_Task prompt_
An exact reproduction of every record is required.

━━━━━ Supplied data

Surrogate-model predictions

Q: What does estimated r2SCAN+rVV10 give for P63/mmc manganese telluride (0001)/Immm K2PtS2(011)?
A: The W_sep is 0.32 J m⁻².

Q: What does estimated r2SCAN+rVV10 give for Fm-3m iridium(110)/I-4 Zr3Te(110)?
A: The W_sep is 6.72 J m⁻².

Task: estimate the estimated r2SCAN+rVV10 result for Pm-3m LaZn(100)/Fm-3m LaMg3(111).
Answer: W_sep 2.06 J m⁻²

Q: What does estimated r2SCAN+rVV10 give for P63/mmc Nb4AlC3(0001)/Pnna bismuth niobate (010) (remark: this method failed a lab check: work of separation)?
A: The W_sep is 1.7 J m⁻².

Q: What does estimated r2SCAN+rVV10 give for Cmcm YSi(001) on Pn-3m Cu2O(111) (remark: this method failed a lab check: work of separation)?
A: The W_sep is 2.37 J m⁻².

Q: What does estimated r2SCAN+rVV10 give for Cmcm Zr3AlN(021)/Fd-3m silicon(100) (remark: this method failed a lab check: work of separation)?
A: The W_sep is 3.12 J m⁻².

Task: estimate the estimated r2SCAN+rVV10 result for Cmcm Nb2B3(010) on C2/m MgV2O6(001) (remark: this method failed a lab check: work of separation).
Answer: W_sep 2.6 J m⁻²

Task: estimate the estimated r2SCAN+rVV10 result for P63/mmc CaIn2P2(0001)/P63/mmc Al5C3N(0001).
Answer: W_sep 0.83 J m⁻²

━━━━━━━━━━

_Answer for this exercise_
Surrogate-model predictions

Q: What does estimated r2SCAN+rVV10 give for P63/mmc manganese telluride (0001)/Immm K2PtS2(011)?
A: The W_sep is 0.32 J m⁻².

Q: What does estimated r2SCAN+rVV10 give for Fm-3m iridium(110)/I-4 Zr3Te(110)?
A: The W_sep is 6.72 J m⁻².

Task: estimate the estimated r2SCAN+rVV10 result for Pm-3m LaZn(100)/Fm-3m LaMg3(111).
Answer: W_sep 2.06 J m⁻²

Q: What does estimated r2SCAN+rVV10 give for P63/mmc Nb4AlC3(0001)/Pnna bismuth niobate (010) (remark: this method failed a lab check: work of separation)?
A: The W_sep is 1.7 J m⁻².

Q: What does estimated r2SCAN+rVV10 give for Cmcm YSi(001) on Pn-3m Cu2O(111) (remark: this method failed a lab check: work of separation)?
A: The W_sep is 2.37 J m⁻².

Q: What does estimated r2SCAN+rVV10 give for Cmcm Zr3AlN(021)/Fd-3m silicon(100) (remark: this method failed a lab check: work of separation)?
A: The W_sep is 3.12 J m⁻².

Task: estimate the estimated r2SCAN+rVV10 result for Cmcm Nb2B3(010) on C2/m MgV2O6(001) (remark: this method failed a lab check: work of separation).
Answer: W_sep 2.6 J m⁻²

Task: estimate the estimated r2SCAN+rVV10 result for P63/mmc CaIn2P2(0001)/P63/mmc Al5C3N(0001).
Answer: W_sep 0.83 J m⁻²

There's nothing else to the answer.